TASK ITEM =>
Draw out every line with the word "uphill" from the listing below.

EXTRACTED MATERIAL =>

Calculated properties

Compound & Space group & System & Method & Remark & Result \\
\hline
In-Zn-O in the amorphous phase (In:Zn at. ratio 1:3) & - & O atom (bonded to 4 Zn; 2.72 Å from the defect) at interstitial H (charge -1; as H on metal; nearest metals Zn at 1.7 Å, Zn at 1.7 Å, Zn at 2.5 Å, Zn at 2.7 Å and Zn at 2.8 Å) & HSE06 on r2SCAN geometries & such values missed their lab check; a learned potential made the glass; usually not the lowest form at this charge & C_Q(¹⁷O) -1.49 MHz \\
amorphous HfO₂ film surface carrying 6.7 fluorine atoms per nm² & - & ligand transfer F* + HI → I* + HF, which hands I to a top Hf atom (originally bonded to 5 F and 1 O), lateral cell area of 1.19 nm² & r2SCAN+rVV10 & one patch of a glass that a learned potential made; the saddle covers only part of the step; the surface is metastable, as it has a lower form & r(I-Hf) at the TS, bond formed 3.09 angstrom; r(H-F) at the TS, bond formed 1.38 angstrom; hydrogen-iodine distance in the transition-state geometry, for the bond that breaks 1.72 angstrom; r‡(F-Hf), shorter of two cleaved bonds 2.08 angstrom; F-Hf interatomic distance at the saddle point, longer of two bonds the reaction breaks 2.74 angstrom; ν_imag of the transition state (lower bound) 71 cm-1 \\
Al₃Sc & Pm3̄m, No. 221 & substitutional argon on the scandium site & LAK + defect scattering theory & not checked against measurements & dρ_0/dc (c → 0) 9.71 μΩ cm per at.% \\
atomic O adsorbed on bare Si0.5Ge0.5(100), with buckled dimers (p(2×2)) & - & surface concentration 0.82E14 cm-2 & r2SCAN+rVV10 & one random arrangement of the alloy; a bond of the surface opens & adsorbate charge state from Bader charge analysis (net charge, electron gain negative) -1.69 e; change in vacuum level on adsorption 0.01 eV; adsorbate magnetic moment, Hirshfeld spin analysis, magnitude 0.00 μB \\
zinc blende Al0.75Sc0.25N with B on 4.17% of the cation sites & - & stress-free, one quasi-random Al34Sc12B2N48 cell & r2SCAN+rVV10 & not checked against measurements & unit-cell dimension a 4.460 angstrom \\
amorphous SiO2 with 4.1 OH per nm² & - & tricarbonyl(cycloheptatriene)molybdenum adsorbed on a full inhibitor layer of acetic acid (bound by AcOH + OH* → C2H3O2* + H2O; 3.4 per nm²), 1.45 nm² cell, gas at 10 Pa & transition-state theory on HSE06-D3(BJ)//r2SCAN+rVV10 & not checked against measurements; one patch of a glass that a learned potential made; the slab has a lower form; with estimated vibrations & log10(θ) at adsorption-desorption equilibrium for the intact molecule, 250 °C, reactions ignored -7.4 \\
tetragonal (P42/nmc) Hf0.5Zr0.5O2 with Gd on 3.12% of the cation sites and F on 1.56% of the anion sites & - & stress-free, one quasi-random Zr16Hf15GdO63F cell & r2SCAN meta-GGA & not checked against measurements & shortest pseudocubic lattice parameter 5.090 angstrom; middle pseudocubic lattice parameter 5.092 angstrom; max(apc, bpc, cpc) 5.229 angstrom \\
conversion of surface-bound MoOF₄ and Si(CH₃)₃ into surface-bound MoOF₃ and SiF(CH₃)₃ on Mo(110) & - & - & r2SCAN+rVV10//rev-vdW-DF2 & this method puts whole depositions too far uphill & reaction energy with each species adsorbed separately 0.12 eV \\
dissociation of adsorbed Mo(NH₃)Cl₄ into adsorbed Mo(NH₃)Cl₃ and Cl on Mo/N-terminated β-Mo₂N(001) & - & - & RPBE//rev-vdW-DF2 & - & forward activation barrier from the adsorbed reactant 0.50 eV \\
HF₂⁻-mediated Ge–O bond scission in the GeO₂ model cluster Ge(OH)₃-OGeH₃ in water & - & associative attack at 1 molar etchant, with 3 more water molecules included explicitly & LC-ωPBE-D3(BJ)/SMD//B3LYP-D4 & this method missed its lab check & Gibbs energy ΔG of the post-reactive complex relative to the reactants at infinite separation (25 °C) 2.9 kJ/mol \\
amorphous InGaZnO4 (cooled at 270 K/ps) & - & In atom (neighbours O at 2.09, 2.12, 2.20, 2.20, 2.27 and 2.29 Å; nearest metal Ga at 3.05 Å; 3.47 Å from the defect) at an O vacancy holding one H (charge 0; as H on metal; the missing O was bonded to 1 In, 1 Ga and 2 Zn; nearest metals Ga at 1.9 Å, Zn at 2.4 Å, Zn at 2.5 Å, In at 2.9 Å and Ga at 3.4 Å) & HSE06 on r2SCAN geometries & not checked against measurements; a learned potential made the glass; this method's Ga and In couplings were 30 to 70% too small in two measured radicals; the isotropic part lacks core polarization; this form is never the stable one in HSE06 & A_iso(¹¹⁵In) 77.6 MHz; principal ¹¹⁵In hyperfine coupling constant of least magnitude 73.2 MHz; intermediate-magnitude principal value of the ¹¹⁵In hyperfine tensor 73.4 MHz; ¹¹⁵In A-tensor principal value (largest by absolute value) 86.3 MHz \\
Re₂Al & I4/mmm, No. 139 & native rhenium interstitial & r2SCAN meta-GGA & this method missed its lab check on diffusion in compounds; a lower path may exist & migration barrier perpendicular to the c axis 0.93 eV; sum of defect formation energy and basal-plane migration barrier, stoichiometric crystal at 300 °C 9.12 eV; basal-plane migration barrier relative to the lowest metastable state on the path 0.29 eV; migration barrier along c 0.94 eV; activation energy for diffusion along c (formation + migration), stoichiometric crystal at 300 °C 9.13 eV \\
gas-phase reaction SbH2(OiPr) → SbH2 + OiPr & - & - & a collision-limit estimate on r2SCAN-D4//PBE0-D3(BJ) & not checked against measurements & log10 of the upper-bound first-order rate constant (s⁻¹) in the high-pressure limit at 200 °C -9.5; log10 of the upper-bound first-order rate constant (s⁻¹) in the high-pressure limit at 300 °C -4.6; log10 of the upper-bound first-order rate constant (s⁻¹) in the high-pressure limit at 400 °C -1.2 \\
the gas-phase protolysis MoOF4 + N2H4 → MoO(NH2NH)F3 + HF & - & - & transition-state theory with Eckart tunneling on CCSD(T)//ωB97X-D3(BJ) & the same calculation in ωB97M-V missed its lab check on rates; its basis overbinds saddles with such heavy atoms, so the barrier is probably too low & log10 k at 100 °C (high-pressure limit, k in cm³ molecule⁻¹ s⁻¹) -13.5; log10 k at 200 °C (high-pressure limit, k in cm³ molecule⁻¹ s⁻¹) -13.7; log10 k at 300 °C (high-pressure limit, k in cm³ molecule⁻¹ s⁻¹) -13.9; log10 k at 400 °C (high-pressure limit, k in cm³ molecule⁻¹ s⁻¹) -13.9 \\
the reaction Al(CH3)(Cp)* → Al(CH3)* + (Cp)* on Al-terminated Al3Ta(110) & - & - & r2SCAN+rVV10//rev-vdW-DF2 & this method puts whole depositions too far uphill & reaction energy with each species adsorbed separately 0.21 eV \\
the reaction BH2* → BH* + H* on Ir(211) & - & - & harmonic transition-state theory on rev-vdW-DF2 & this method missed its lab check on barriers & log10 of the forward rate constant in s⁻¹ at 200 °C 13.0; log10 of the forward rate constant in s⁻¹ at 300 °C 13.1; log10 of the forward rate constant in s⁻¹ at 400 °C 13.1; base-10 logarithm of the per-site reverse rate constant in s⁻¹ at 300 °C and unit coverages 5.2 \\
undercoordinated Si atom with three C neighbours near the interface of 4H-SiC/SiO₂ on the polar faces of the 4H-SiC & - & 0.8 Å into the 4H-SiC from interface 1, the Si face, (0001), of 4H-SiC against SiO2, total charge 0, reaction: Si• + HCl → Si-Cl + H & LC-ωPBE & one path at one site in one model; the released atom ends up bonded, not free; an end point may not be fully relaxed; not checked against measurements & ETS − E(DB⁰) − E(HCl, gas) 2.41 eV; final-state energy relative to the isolated neutral dangling bond and gas-phase HCl -0.46 eV; reaction energy ΔEr with non-interacting reactants and non-interacting products 1.55 eV \\
missing germanium atom near the interface of pseudomorphic Si₀.₇₅Ge₀.₂₅ on Si(001) & - & 7.6 Å from interface 1 on the Si₀.₇₅Ge₀.₂₅ side, at a site with 2 Ge and 2 Si nearest neighbours & TASK & one site in one model; the same calculation in HSE06 missed its lab check & defect transition level (0/-1) above EV of Si₀.₇₅Ge₀.₂₅ 0.34 eV \\
amorphous indium gallium zinc oxide with an atomic ratio of In:Ga:Zn = 1:3:2 & - & O atom (bonded to 2 Ga and 1 Zn; 2.67 Å from the defect) at an O vacancy holding one H (charge -1; as H on metal; the missing O was bonded to 2 In and 1 Ga; nearest metals In at 1.4 Å, In at 1.8 Å, Ga at 2.3 Å, Zn at 3.4 Å and Zn at 3.4 Å) & LAK on r2SCAN geometries & such values missed their lab check; a learned potential made the glass; metals trap two of the electrons, and in HSE06 such forms are almost never as stable as charge +1 & C_Q(¹⁷O) 4.94 MHz \\
Al/Rh-terminated RhAl(110) with adsorbed RhF & - & - & r2SCAN+rVV10//rev-vdW-DF2 & the same calculation in rev-vdW-DF2 missed its lab check & reaction energy of formation from solid rhodium, gaseous HF and gaseous H₂ 0.75 eV \\
GaN & - & phosphorus–vacancy defect pair (P_N–Vac_N), charge 0, spin 1/2, about Cs symmetry, nucleus: Ga with 4 N at 1.94 to 1.95 Å, 3.2 Å from the atom with the most spin, mean of 2 alike & r2SCAN on HSE06 geometries & - & ⁶⁹Ga quadrupole coupling constant -2.58 MHz; Voronoi spin population of the atom 0.006 electrons \\
Ge & Fd3̄m, No. 227 & Sn on Ge's site at the intrinsic stacking fault on (111), defect charge of 0 & r2SCAN (VASP) & not checked against measurements & ΔE_seg (site adjacent to the fault plane, nearest position, negative = segregation favored) -0.047 eV; change in fault energy per 1% of sites, estimated for a dilute random solid solution -0.9 mJ/m² \\
LuNiSn & Pnma & r2SCAN structure, axes b < a < c & r2SCAN + spin-orbit coupling + Boltzmann transport with a constant relaxation time & the same calculation in r2SCAN missed its lab check on Hall coefficients for a constant mean free path & low-field ordinary Hall constant at 295 K for a field applied along the a direction (positive if hole-like) 6.85 ×10⁻¹⁰ m³/C; normal Hall coefficient at 295 K (low field along b, negative for n-type conduction) 0.198 ×10⁻¹⁰ m³/C; 295 K low-field ordinary Hall coefficient (B along c, electrons negative, holes positive) 3.06 ×10⁻¹⁰ m³/C; ordinary RH at 295 K (low-field limit, directional average, negative if electron-like) 3.37 ×10⁻¹⁰ m³/C \\
nitrided SiO2 on Si0.75Ge0.25(110) strained to Si & - & O atom (bonded to 2 Si at 1.64 to 1.65 Å with an angle of 127°; 6.1 Å into the amorphous SiO2 from the interface) in a stack & HSE06 hybrid DFT & one small model of the interface & IAO partial charge on O in the ground state -0.92 e \\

REPLY TO THE EXERCISE =>
conversion of surface-bound MoOF₄ and Si(CH₃)₃ into surface-bound MoOF₃ and SiF(CH₃)₃ on Mo(110) & - & - & r2SCAN+rVV10//rev-vdW-DF2 & this method puts whole depositions too far uphill & reaction energy with each species adsorbed separately 0.12 eV \\
the reaction Al(CH3)(Cp)* → Al(CH3)* + (Cp)* on Al-terminated Al3Ta(110) & - & - & r2SCAN+rVV10//rev-vdW-DF2 & this method puts whole depositions too far uphill & reaction energy with each species adsorbed separately 0.21 eV \\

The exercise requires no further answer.